Give back exactly the stretch of data below from the line holding "When Li3AlSb2 (Ibam)" through the line holding "When Cs2ZnSiSe4 (Fddd)", both ends included, and leave the remaining lines out.

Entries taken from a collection
━━━━━━
DFT results

We ran r²SCAN on CuMg2F6 (Cmce) and found that its electron density of states mass is 32 m_e, its effective density of conduction states at 300 K is 4.6e+21 per cm³, its distance to the next conduction band of its spin is 0.00 eV, its distance to the conduction bottom of the other spin is 3.06 eV, its hole mass is 25 m_e and its hole density of states mass is 11 m_e.
When Li2AgBiBr6 (C2) is calculated with r2SCAN+rVV10, the electron density of states mass is 2.0 m_e, the effective density of conduction states at 300 K is 7.2e+19 per cm³, the distance to the next conduction band is 0.30 eV, the hole mass is 2.5 m_e, the hole density of states mass is 4.6 m_e and the effective density of valence states at 300 K is 2.5e+20 per cm³.
When RaErAgTe3 (Cmcm) is calculated with r2SCAN+rVV10, the electron density of states mass is 0.58 m_e, the effective density of conduction states at 300 K is 1.1e+19 per cm³, the distance to the next conduction band is 0.29 eV, the hole mass is 0.44 m_e, the hole density of states mass is 0.49 m_e and the effective density of valence states at 300 K is 8.5e+18 per cm³.
When Rb2PdBr4Cl2 (I4/mmm) is calculated with r2SCAN+rVV10, the electron density of states mass is 0.83 m_e, the effective density of conduction states at 300 K is 1.9e+19 per cm³, the distance to the next conduction band is 0.96 eV, the hole mass is 1.1 m_e, the hole density of states mass is 2.4 m_e and the effective density of valence states at 300 K is 9.1e+19 per cm³.
We ran r²SCAN on Ba2CaNpO6 (P21/c) and found that its electron density of states mass is 8.6 m_e, its effective density of conduction states at 300 K is 6.4e+20 per cm³, its distance to the next conduction band of its spin is 0.00 eV, its distance to the conduction bottom of the other spin is 0.09 eV, its hole density of states mass is 34 m_e and its effective density of valence states at 300 K is 5.1e+21 per cm³.
We ran r²SCAN on CsPbVO4 (P21/m) and found that its electron density of states mass is 4.7 m_e, its effective density of conduction states at 300 K is 2.6e+20 per cm³, its distance to the next conduction band is 0.01 eV, its hole mass is 2.6 m_e, its hole density of states mass is 6.3 m_e and its effective density of valence states at 300 K is 3.9e+20 per cm³.
When Li2Fe4O3F8 (P-1) is calculated with r2SCAN+U, the electron density of states mass is 21 m_e, the effective density of conduction states at 300 K is 2.4e+21 per cm³, the distance to the next conduction band of its spin is 0.06 eV, the hole mass is 3.6 m_e, the hole density of states mass is 10 m_e and the effective density of valence states at 300 K is 7.9e+20 per cm³.
When MgSO4·11H2O (P-1) is calculated with r2SCAN+rVV10, the electron density of states mass is 0.55 m_e, the effective density of conduction states at 300 K is 1e+19 per cm³, the distance to the next conduction band is 0.29 eV, the hole density of states mass is 20 m_e, the effective density of valence states at 300 K is 2.3e+21 per cm³ and the distance to the next valence band is 0.01 eV.
When Hg2In2PaI6 (C2/m) is calculated with r2SCAN+rVV10, the electron density of states mass is 7.7 m_e, the effective density of conduction states at 300 K is 5.4e+20 per cm³, the distance to the next conduction band of its spin is 0.00 eV, the hole density of states mass is 18 m_e, the effective density of valence states at 300 K is 1.9e+21 per cm³ and the distance to the next valence band of its spin is 0.80 eV.
We ran r2SCAN+rVV10 on P4S10 (P-1) and found that its electron density of states mass is 3.4 m_e, its effective density of conduction states at 300 K is 1.6e+20 per cm³, its distance to the next conduction band is 0.01 eV, its hole mass is 3.9 m_e, its hole density of states mass is 6.4 m_e and its effective density of valence states at 300 K is 4.1e+20 per cm³.
When C11H10O4 (P-1) is calculated with r2SCAN+rVV10, the electron density of states mass is 10 m_e, the effective density of conduction states at 300 K is 7.9e+20 per cm³, the distance to the next conduction band is 0.11 eV, the hole mass is 8.3 m_e, the hole density of states mass is 8.7 m_e and the effective density of valence states at 300 K is 6.5e+20 per cm³.
When Ba2N2Te (C2/m) is calculated with r2SCAN+rVV10, the electron density of states mass is 1.3 m_e, the effective density of conduction states at 300 K is 3.7e+19 per cm³, the distance to the next conduction band of its spin is 0.35 eV, the hole mass is 4.7 m_e, the hole density of states mass is 7.6 m_e and the effective density of valence states at 300 K is 5.3e+20 per cm³.
When Li3AlSb2 (Ibam) is calculated with r²SCAN, the electron density of states mass is 0.37 m_e, the effective density of conduction states at 300 K is 5.6e+18 per cm³, the distance to the next conduction band is 0.86 eV, the hole mass is 0.41 m_e, the hole density of states mass is 0.51 m_e and the effective density of valence states at 300 K is 9.1e+18 per cm³.
When MnRh2Te4 (Fd-3m) is calculated with r2SCAN+rVV10, the electron density of states mass is 2.3 m_e, the effective density of conduction states at 300 K is 9e+19 per cm³, the distance to the next conduction band of its spin is 0.00 eV, the hole mass is 3.5 m_e, the hole density of states mass is 15 m_e and the effective density of valence states at 300 K is 1.4e+21 per cm³.
We ran r²SCAN on AcRh(AsO4)2 (C2/m) and found that its electron density of states mass is 5.9 m_e, its effective density of conduction states at 300 K is 3.6e+20 per cm³, its distance to the next conduction band is 0.54 eV, its hole mass is 3.6 m_e, its hole density of states mass is 5.3 m_e and its effective density of valence states at 300 K is 3.1e+20 per cm³.
When Cs2ZnSiSe4 (Fddd) is calculated with r2SCAN+rVV10, the electron density of states mass is 0.88 m_e, the effective density of conduction states at 300 K is 2.1e+19 per cm³, the distance to the next conduction band is 0.08 eV, the hole mass is 1.4 m_e, the hole density of states mass is 2.7 m_e and the effective density of valence states at 300 K is 1.1e+20 per cm³.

DFT-r2SCAN gives Mn substituting for Mg in MgV2O4 [I41/amd] (1 in 4) (remark: not the ground state) an a-axis lattice constant of 5.972 Å, a cell length c of 8.365 Å, an average distance from the dopant site to its 4 nearest neighbors of 2.019 Å and a ΔV_atom/V_atom of 0.993 %.
HSE12 gives MgTiIrAl [F-43m] a calculated bandgap of 1.88 eV.
optB88-vdW gives a neutral Ba vacancy defect in BaMg11Zn [C2/m] (52-atom cell) an average DOS within approximately ±0.4 eV of the Fermi level of 0.422 states/eV per atom.
PET-MAD-S 1.6 (machine-learned potential) gives As substituting for S (site 3 of 4) in Pb7SnS8 [P4/mmm] (1 in 16) a ΔE_sub of 1.53 eV.
TASK predicts that the (1 0 0) surface plane of SrIr2Si2 [I4/mmm] (12.3 Å film) has a work function φ of 3.78 eV.
DFT (LDA) predicts that a 2D slab of HfSeTe [Pm] (2 layers) has a calculated bandgap of 0.00 eV.
r²SCAN+rVV10 predicts that Ti2ZrMoTe8 [P2/m] (remark: not the ground state) has an a-axis lattice constant of 6.631 Å, a lattice parameter b of 7.628 Å, a cell length c of 6.653 Å, a calculated density of 6.433 g/cm^3, a ⟨dNN⟩ of 2.782 Å and a β angle of the conventional unit cell of 90.03 degrees.
RPA@r²SCAN gives Nb4BC7 [P-6m2] (remark: doubtful: the cell and its end members may not have kept one structure) a mixing enthalpy with respect to P63/mmc NbB2 and P63/mmc NbC2 of -71.05 meV/atom.
DFT-PBEsol gives Y5CS5 [C2/m] an atomic volume of 21.3 Å^3/atom.
DFT-HSE06 gives the (10-11) surface of SrRu2O6 [P-31m] (6.8 Å film) an E_vac − E_VBM of 5.23 eV.
DFT-PBEsol predicts that a (100) thin film of SnAs (about 8 Å thick, with Ga for the outermost Sn) has a work function φ of 4.61 eV.
DFT-PBEsol gives Zr2MoGe2 [P4/mbm] (remark: doubtful) an elastic stiffness c11 of 269.3 GPa and an elastic stiffness c12 of 150.9 GPa.
DFT (LDA) predicts that a neutral Rb vacancy defect in RbScIn2Cl6 [R3] (40-atom cell, from the pure elements) (remark: doubtful: it includes the strain energy of another functional's geometry) has a formation energy of 3.72 eV.
DFT-r2SCAN gives Ta substituting for Nb in 3R-NbSe2 [R3m] (8.33% Ta) (remark: doubtful: the cells may differ in a second way, such as a distortion that only some of them made, so their differences needn't come from the stated change) an average DOS within approximately ±0.4 eV of the Fermi level of 0.622 states/eV per atom.
DFT-r2SCAN gives P substituting for In in hexagonal InN (1 in 24) an a-axis lattice constant of 3.524 Å, a cell length c of 5.708 Å, an average distance from the dopant site to its 4 nearest neighbors of 1.703 Å and a ΔV_atom/V_atom of -1.534 %.
DFT-HSE06 predicts that the (10-10) surface plane of Rb2LiRhBr6 [P-3m1] (6.3 Å film) has a surface energy σ of 0.09 J/m2.
DFT (LDA) predicts that the (1 0 0) surface plane of PtPd6Au2 [C2/m] (16.7 Å film) has an average DOS within approximately ±0.2 eV of the Fermi level of 1.670 states/eV per atom.
DFT (LDA) predicts that the (010) surface of Bi3AsSe3 [P21/m] (4.2 Å film) has an electron affinity of 4.28 eV.
MS1 predicts that Cd substituting for Mg (next to 4 Mg and 12 Zn) in Mg3TiZn8 [P3m1] (1 in 9) (remark: doubtful: it includes the strain energy of another functional's geometry) has a ΔE_sub of 0.34 eV.
WC predicts that the (1 1 0) surface plane of Rb2PdCl3I [Amm2] (10.3 Å film) has an E_vac − E_VBM of 5.08 eV.
DFT-r2SCAN predicts that the (10-10) surface plane of MgLaPd2Ge2 [P-3m1] (3.7 Å film) has a surface energy σ of 1.39 J/m2.
DFT-r2SCAN predicts that a 2D slab of LiO2Cl [P42/ncm] (1 layer) has an electron affinity of 1.28 eV.
PET-MAD-S 1.6+D3(BJ) (machine-learned potential) gives GaAl3InBP6 [Cm] a bulk modulus B0 of 88 GPa.
DFT-r2SCAN gives WAl4 [Cm] an a-axis lattice constant of 5.238 Å, a lattice parameter b of 17.68 Å and a cell length c of 5.197 Å.
DFT-r2SCAN gives MgPb7Se8 [C2/m] an average bond length from Se to its 6 closest atoms of 3.055 Å.
DFT-r2SCAN gives the (0 1 0) surface plane of La2PtCuGe4 [Amm2] (8.7 Å film) a ⟨dNN⟩ of 2.610 Å, a distance between the top and bottom atomic planes of the slab of 7.123 Å and a shortest interatomic distance of 2.393 Å.
DFT-PBEsol predicts that the (1 1 0) surface plane of half-Heusler NiMnSb (8.2 Å film) has a work function φ of 4.42 eV.
DFT-PBEsol predicts that Mn3B2 [P4/mbm] has a bulk modulus B0 of 291 GPa.
rev-vdW-DF2 predicts that a neutral H interstitial in Ba6RhSb2 [P31m] (27-atom cell) has an average DOS within approximately ±0.4 eV of the Fermi level of 0.792 states/eV per atom.
N12-SX predicts that neutral Ge on the Te site (site 8 of 8) in Ge2Bi3SbTe8 [P1] (28-atom cell) has a calculated largest energy gap near the Fermi level of 0.550 eV and a calculated occupied-unoccupied gap of 0.000 eV.
DFT-r2SCAN predicts that Zr10Cu4InGa [Cmmm] has an average bond length from Ga to its 12 closest atoms of 3.096 Å.
OFR2 gives the (1 1 0) surface plane of Ga2GeS [I-42d] (7.9 Å film) an electron affinity of 3.83 eV.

Ba3Mn3O7 (space group Cc) / r²SCAN / largest altermagnetic band splitting 0.15 eV / average AM spin splitting 0.032 eV / energy of the lowest non-altermagnetic order relative to the lowest altermagnetic order 14.4 meV per magnetic atom
CuMnO<sub>6</sub>Te (space group Pna2<sub>1</sub>) / r²SCAN+U / largest altermagnetic band splitting 0.12 eV / average AM spin splitting 0.014 eV / energy of the lowest non-altermagnetic order relative to the lowest altermagnetic order 1.2 meV per magnetic atom
ZnV4O9 (space group P4/n) / r²SCAN+U / largest altermagnetic band splitting 0.22 eV / average AM spin splitting 0.051 eV / energy of the lowest non-altermagnetic order relative to the lowest altermagnetic order 0.0 meV per magnetic atom
Co<sub>2</sub>O<sub>7</sub>V<sub>2</sub> (space group Fdd2) / r²SCAN+U / largest altermagnetic band splitting 0.29 eV / average AM spin splitting 0.042 eV / energy of the lowest non-altermagnetic order relative to the lowest altermagnetic order 0.2 meV per magnetic atom
AlGeO<sub>10</sub>Ru<sub>2</sub>Sr<sub>2</sub> (space group P2/c) / r²SCAN / largest altermagnetic band splitting 0.23 eV / average AM spin splitting 0.063 eV / energy of the lowest non-altermagnetic order relative to the lowest altermagnetic order 3.1 meV per magnetic atom
F<sub>12</sub>Fe<sub>3</sub>Mn (space group C2/c) / r²SCAN+U / largest altermagnetic band splitting 0.02 eV / average AM spin splitting 0.006 eV / energy of the lowest non-altermagnetic order relative to the lowest altermagnetic order 7.8 meV per magnetic atom
BiFeMnO<sub>12</sub>Sb<sub>2</sub>Sr<sub>3</sub> (space group Cc) / r²SCAN / largest altermagnetic band splitting 0.23 eV / average AM spin splitting 0.060 eV / energy of the lowest non-altermagnetic order relative to the lowest altermagnetic order 11.7 meV per magnetic atom
O<sub>5</sub>SiV<sub>2</sub> (space group Fddd) / r²SCAN+U / largest altermagnetic band splitting 0.17 eV / average AM spin splitting 0.049 eV / energy of the lowest non-altermagnetic order relative to the lowest altermagnetic order 0.8 meV per magnetic atom
Au<sub>2</sub>CrS<sub>4</sub>Sc (space group C2/c) / r²SCAN / largest altermagnetic band splitting 0.25 eV / average AM spin splitting 0.038 eV / energy of the lowest non-altermagnetic order relative to the lowest altermagnetic order 1.1 meV per magnetic atom
Ca<sub>4</sub>O<sub>6</sub>Ru (space group R-3c) / r²SCAN / largest altermagnetic band splitting 0.01 eV / average AM spin splitting 0.001 eV / energy of the lowest non-altermagnetic order relative to the lowest altermagnetic order 4.0 meV per magnetic atom
chalcocyanite (CuO<sub>4</sub>S) / r²SCAN+U / largest altermagnetic band splitting 0.15 eV / average AM spin splitting 0.023 eV / energy of the lowest non-altermagnetic order relative to the lowest altermagnetic order 1.7 meV per magnetic atom
AsFe<sub>2</sub>O<sub>5</sub> (space group C2/c) / r²SCAN+U / largest altermagnetic band splitting 0.41 eV / average AM spin splitting 0.089 eV
orthorhombic FeO<sub>3</sub>Y (space group Pnma) / r²SCAN / largest altermagnetic band splitting 0.10 eV / average AM spin splitting 0.019 eV / energy of the lowest non-altermagnetic order relative to the lowest altermagnetic order 35.7 meV per magnetic atom
CuHK<sub>2</sub>Mn<sub>2</sub>S<sub>4</sub> (space group Cm) / r²SCAN / largest altermagnetic band splitting 0.24 eV / average AM spin splitting 0.066 eV / energy of the lowest non-altermagnetic order relative to the lowest altermagnetic order 1.1 meV per magnetic atom
Be<sub>2</sub>Cu<sub>3</sub>O<sub>5</sub> (space group P4<sub>2</sub>/mmc) / r²SCAN+U / largest altermagnetic band splitting 1.15 eV / average AM spin splitting 0.429 eV / energy of the lowest non-altermagnetic order relative to the lowest altermagnetic order 0.1 meV per magnetic atom
Cu2As2O7 (space group Fdd2) / r²SCAN+U / largest altermagnetic band splitting 0.12 eV / average AM spin splitting 0.018 eV / energy of the lowest non-altermagnetic order relative to the lowest altermagnetic order 0.0 meV per magnetic atom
━━━━━━
PROBLEM SOLUTION –
When Li3AlSb2 (Ibam) is calculated with r²SCAN, the electron density of states mass is 0.37 m_e, the effective density of conduction states at 300 K is 5.6e+18 per cm³, the distance to the next conduction band is 0.86 eV, the hole mass is 0.41 m_e, the hole density of states mass is 0.51 m_e and the effective density of valence states at 300 K is 9.1e+18 per cm³.
When MnRh2Te4 (Fd-3m) is calculated with r2SCAN+rVV10, the electron density of states mass is 2.3 m_e, the effective density of conduction states at 300 K is 9e+19 per cm³, the distance to the next conduction band of its spin is 0.00 eV, the hole mass is 3.5 m_e, the hole density of states mass is 15 m_e and the effective density of valence states at 300 K is 1.4e+21 per cm³.
We ran r²SCAN on AcRh(AsO4)2 (C2/m) and found that its electron density of states mass is 5.9 m_e, its effective density of conduction states at 300 K is 3.6e+20 per cm³, its distance to the next conduction band is 0.54 eV, its hole mass is 3.6 m_e, its hole density of states mass is 5.3 m_e and its effective density of valence states at 300 K is 3.1e+20 per cm³.
When Cs2ZnSiSe4 (Fddd) is calculated with r2SCAN+rVV10, the electron density of states mass is 0.88 m_e, the effective density of conduction states at 300 K is 2.1e+19 per cm³, the distance to the next conduction band is 0.08 eV, the hole mass is 1.4 m_e, the hole density of states mass is 2.7 m_e and the effective density of valence states at 300 K is 1.1e+20 per cm³.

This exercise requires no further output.